Aim of the task —
Please set down only the lines that run from the one containing "At the r2SCAN+rVV10" to the end of the listing below, exactly as written.
* * * * *
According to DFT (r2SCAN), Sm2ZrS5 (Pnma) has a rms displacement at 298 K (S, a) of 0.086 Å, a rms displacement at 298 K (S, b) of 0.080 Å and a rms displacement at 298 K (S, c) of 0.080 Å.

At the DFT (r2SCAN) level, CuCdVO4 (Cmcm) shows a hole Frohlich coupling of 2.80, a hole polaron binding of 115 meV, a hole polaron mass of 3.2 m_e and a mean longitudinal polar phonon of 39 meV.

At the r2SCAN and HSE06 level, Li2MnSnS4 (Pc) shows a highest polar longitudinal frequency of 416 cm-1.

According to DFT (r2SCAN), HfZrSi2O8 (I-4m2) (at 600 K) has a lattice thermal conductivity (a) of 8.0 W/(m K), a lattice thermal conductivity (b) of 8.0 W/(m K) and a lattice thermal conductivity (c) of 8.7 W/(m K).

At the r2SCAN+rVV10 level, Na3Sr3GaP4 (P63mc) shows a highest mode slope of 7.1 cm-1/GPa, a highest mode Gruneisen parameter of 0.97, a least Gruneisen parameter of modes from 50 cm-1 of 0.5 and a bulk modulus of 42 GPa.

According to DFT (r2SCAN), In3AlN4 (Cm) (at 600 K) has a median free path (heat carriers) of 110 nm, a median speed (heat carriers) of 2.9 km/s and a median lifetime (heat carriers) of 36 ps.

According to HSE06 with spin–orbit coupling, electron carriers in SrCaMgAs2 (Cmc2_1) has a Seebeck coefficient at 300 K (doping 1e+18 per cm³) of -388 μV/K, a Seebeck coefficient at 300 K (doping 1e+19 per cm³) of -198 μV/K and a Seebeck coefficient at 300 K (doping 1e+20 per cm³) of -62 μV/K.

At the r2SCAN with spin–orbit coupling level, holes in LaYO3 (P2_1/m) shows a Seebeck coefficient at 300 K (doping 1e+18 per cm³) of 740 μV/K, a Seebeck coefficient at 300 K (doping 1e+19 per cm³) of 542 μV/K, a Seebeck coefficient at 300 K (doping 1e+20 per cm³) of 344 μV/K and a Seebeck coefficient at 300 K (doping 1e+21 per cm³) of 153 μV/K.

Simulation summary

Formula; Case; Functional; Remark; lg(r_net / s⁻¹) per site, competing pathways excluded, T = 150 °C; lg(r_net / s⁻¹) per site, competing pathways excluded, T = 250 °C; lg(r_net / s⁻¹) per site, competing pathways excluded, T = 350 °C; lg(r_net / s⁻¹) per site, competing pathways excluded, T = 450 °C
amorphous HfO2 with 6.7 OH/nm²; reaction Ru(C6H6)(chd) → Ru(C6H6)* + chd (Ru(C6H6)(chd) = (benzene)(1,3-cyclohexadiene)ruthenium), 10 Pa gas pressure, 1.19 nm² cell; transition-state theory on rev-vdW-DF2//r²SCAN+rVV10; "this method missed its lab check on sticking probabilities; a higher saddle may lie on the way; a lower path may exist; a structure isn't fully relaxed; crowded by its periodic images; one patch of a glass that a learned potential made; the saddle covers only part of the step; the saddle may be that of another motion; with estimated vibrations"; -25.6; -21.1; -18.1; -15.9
* * * * *
Reply to the task —
At the r2SCAN+rVV10 level, Na3Sr3GaP4 (P63mc) shows a highest mode slope of 7.1 cm-1/GPa, a highest mode Gruneisen parameter of 0.97, a least Gruneisen parameter of modes from 50 cm-1 of 0.5 and a bulk modulus of 42 GPa.

According to DFT (r2SCAN), In3AlN4 (Cm) (at 600 K) has a median free path (heat carriers) of 110 nm, a median speed (heat carriers) of 2.9 km/s and a median lifetime (heat carriers) of 36 ps.

According to HSE06 with spin–orbit coupling, electron carriers in SrCaMgAs2 (Cmc2_1) has a Seebeck coefficient at 300 K (doping 1e+18 per cm³) of -388 μV/K, a Seebeck coefficient at 300 K (doping 1e+19 per cm³) of -198 μV/K and a Seebeck coefficient at 300 K (doping 1e+20 per cm³) of -62 μV/K.

At the r2SCAN with spin–orbit coupling level, holes in LaYO3 (P2_1/m) shows a Seebeck coefficient at 300 K (doping 1e+18 per cm³) of 740 μV/K, a Seebeck coefficient at 300 K (doping 1e+19 per cm³) of 542 μV/K, a Seebeck coefficient at 300 K (doping 1e+20 per cm³) of 344 μV/K and a Seebeck coefficient at 300 K (doping 1e+21 per cm³) of 153 μV/K.

Simulation summary

Formula; Case; Functional; Remark; lg(r_net / s⁻¹) per site, competing pathways excluded, T = 150 °C; lg(r_net / s⁻¹) per site, competing pathways excluded, T = 250 °C; lg(r_net / s⁻¹) per site, competing pathways excluded, T = 350 °C; lg(r_net / s⁻¹) per site, competing pathways excluded, T = 450 °C
amorphous HfO2 with 6.7 OH/nm²; reaction Ru(C6H6)(chd) → Ru(C6H6)* + chd (Ru(C6H6)(chd) = (benzene)(1,3-cyclohexadiene)ruthenium), 10 Pa gas pressure, 1.19 nm² cell; transition-state theory on rev-vdW-DF2//r²SCAN+rVV10; "this method missed its lab check on sticking probabilities; a higher saddle may lie on the way; a lower path may exist; a structure isn't fully relaxed; crowded by its periodic images; one patch of a glass that a learned potential made; the saddle covers only part of the step; the saddle may be that of another motion; with estimated vibrations"; -25.6; -21.1; -18.1; -15.9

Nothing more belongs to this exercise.